• **Task brief**
A word-for-word copy of the listing that follows is required.

——————

Q: What does SOGGA give for the (101) surface plane of tetragonal strontium bismuth fluoride (Sr2BiF2) (I4/mmm) (7.8 Å film)?
A: The average DOS within approximately ±0.2 eV of the Fermi level is 0.264 states/eV per atom.

Task: estimate the DFT-HSE06 result for orthorhombic scandium copper sulfide (Sc2CuS) (Cmcm).
Answer: average DOS within approximately ±0.2 eV of the Fermi level 0.394 states/eV per atom

Task: estimate the rVV10 result for a 2D sheet of monoclinic hafnium titanium telluride (Hf2TiTe6) (C2/m) (1 layer).
Answer: average DOS within approximately ±0.2 eV of the Fermi level 0.358 states/eV per atom

Task: estimate the SOGGA result for trigonal discandium carbide (P-3m1).
Answer: average DOS within approximately ±0.2 eV of the Fermi level 0.904 states/eV per atom and average vF 2.132 10⁵ m/s

Q: What does MS0 give for the (100) surface of BaZnAl3 (I-4m2) (13.4 Å film) (remark: doubtful: the k-mesh, or the interpolation on it, may be too coarse)?
A: The average DOS within approximately ±0.2 eV of the Fermi level is 0.446 states/eV per atom.

Q: What does HISS give for tetragonal V-Fe-Pt compound VFe4Pt5 (P4/mmm)?
A: The average DOS within approximately ±0.2 eV of the Fermi level is 0.344 states/eV per atom, the spin polarization near the Fermi level is -15.90 % and the maximum spin magnetic moment on a single atom is 3.489 Bohr magnetons.

Task: estimate the DFT-PBEsol result for hexagonal AsC2Hf4In (P-6m2).
Answer: average DOS within approximately ±0.2 eV of the Fermi level 0.398 states/eV per atom, shear modulus (VRH average) 98.03 GPa, modulus of elasticity (Hill average) 242.6 GPa, elastic stiffness constant C11 273.8 GPa, elastic stiffness constant C12 84.89 GPa and elastic stiffness constant C13 98.66 GPa

Q: What does DFT-HSE06 give for the (11-20) surface of RhPd (P3m1) (9.5 Å film)?
A: The average DOS within approximately ±0.2 eV of the Fermi level is 0.936 states/eV per atom.

Task: estimate the DFT-PBEsol result for monoclinic barium indium antimonide (BaIn4Sb2) (C2/m).
Answer: average DOS within approximately ±0.2 eV of the Fermi level 0.314 states/eV per atom, shear modulus (VRH average) 13.19 GPa, modulus of elasticity (Hill average) 35.31 GPa, polycrystalline Poisson's ratio ν (Hill average) 0.339, longitudinal sound velocity vl (polycrystalline) 2.855 km/s and aggregate shear-wave velocity VS 1.409 km/s

Task: estimate the SCAN+rVV10 result for the orthorhombic Ta-Mo compound Ta3Mo(100) surface (Pmma) (9.2 Å film).
Answer: average DOS within approximately ±0.2 eV of the Fermi level 1.036 states/eV per atom

Q: What does DFT-HSE06 give for a (110)-oriented film of Mg-Sc-Pd compound MgSc3Pd2 (about 12 Å thick)?
A: The average DOS within approximately ±0.2 eV of the Fermi level is 0.628 states/eV per atom.

Q: What does DFT-r2SCAN give for the (010) surface of MnFe4Ni (Amm2) (4.2 Å film)?
A: The average DOS within approximately ±0.2 eV of the Fermi level is 0.705 states/eV per atom, the spin polarization near the Fermi level is -58.35 % and the maximum spin magnetic moment on a single atom is 4.065 Bohr magnetons.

——————

• **Solution for this exercise**
Q: What does SOGGA give for the (101) surface plane of tetragonal strontium bismuth fluoride (Sr2BiF2) (I4/mmm) (7.8 Å film)?
A: The average DOS within approximately ±0.2 eV of the Fermi level is 0.264 states/eV per atom.

Task: estimate the DFT-HSE06 result for orthorhombic scandium copper sulfide (Sc2CuS) (Cmcm).
Answer: average DOS within approximately ±0.2 eV of the Fermi level 0.394 states/eV per atom

Task: estimate the rVV10 result for a 2D sheet of monoclinic hafnium titanium telluride (Hf2TiTe6) (C2/m) (1 layer).
Answer: average DOS within approximately ±0.2 eV of the Fermi level 0.358 states/eV per atom

Task: estimate the SOGGA result for trigonal discandium carbide (P-3m1).
Answer: average DOS within approximately ±0.2 eV of the Fermi level 0.904 states/eV per atom and average vF 2.132 10⁵ m/s

Q: What does MS0 give for the (100) surface of BaZnAl3 (I-4m2) (13.4 Å film) (remark: doubtful: the k-mesh, or the interpolation on it, may be too coarse)?
A: The average DOS within approximately ±0.2 eV of the Fermi level is 0.446 states/eV per atom.

Q: What does HISS give for tetragonal V-Fe-Pt compound VFe4Pt5 (P4/mmm)?
A: The average DOS within approximately ±0.2 eV of the Fermi level is 0.344 states/eV per atom, the spin polarization near the Fermi level is -15.90 % and the maximum spin magnetic moment on a single atom is 3.489 Bohr magnetons.

Task: estimate the DFT-PBEsol result for hexagonal AsC2Hf4In (P-6m2).
Answer: average DOS within approximately ±0.2 eV of the Fermi level 0.398 states/eV per atom, shear modulus (VRH average) 98.03 GPa, modulus of elasticity (Hill average) 242.6 GPa, elastic stiffness constant C11 273.8 GPa, elastic stiffness constant C12 84.89 GPa and elastic stiffness constant C13 98.66 GPa

Q: What does DFT-HSE06 give for the (11-20) surface of RhPd (P3m1) (9.5 Å film)?
A: The average DOS within approximately ±0.2 eV of the Fermi level is 0.936 states/eV per atom.

Task: estimate the DFT-PBEsol result for monoclinic barium indium antimonide (BaIn4Sb2) (C2/m).
Answer: average DOS within approximately ±0.2 eV of the Fermi level 0.314 states/eV per atom, shear modulus (VRH average) 13.19 GPa, modulus of elasticity (Hill average) 35.31 GPa, polycrystalline Poisson's ratio ν (Hill average) 0.339, longitudinal sound velocity vl (polycrystalline) 2.855 km/s and aggregate shear-wave velocity VS 1.409 km/s

Task: estimate the SCAN+rVV10 result for the orthorhombic Ta-Mo compound Ta3Mo(100) surface (Pmma) (9.2 Å film).
Answer: average DOS within approximately ±0.2 eV of the Fermi level 1.036 states/eV per atom

Q: What does DFT-HSE06 give for a (110)-oriented film of Mg-Sc-Pd compound MgSc3Pd2 (about 12 Å thick)?
A: The average DOS within approximately ±0.2 eV of the Fermi level is 0.628 states/eV per atom.

Q: What does DFT-r2SCAN give for the (010) surface of MnFe4Ni (Amm2) (4.2 Å film)?
A: The average DOS within approximately ±0.2 eV of the Fermi level is 0.705 states/eV per atom, the spin polarization near the Fermi level is -58.35 % and the maximum spin magnetic moment on a single atom is 4.065 Bohr magnetons.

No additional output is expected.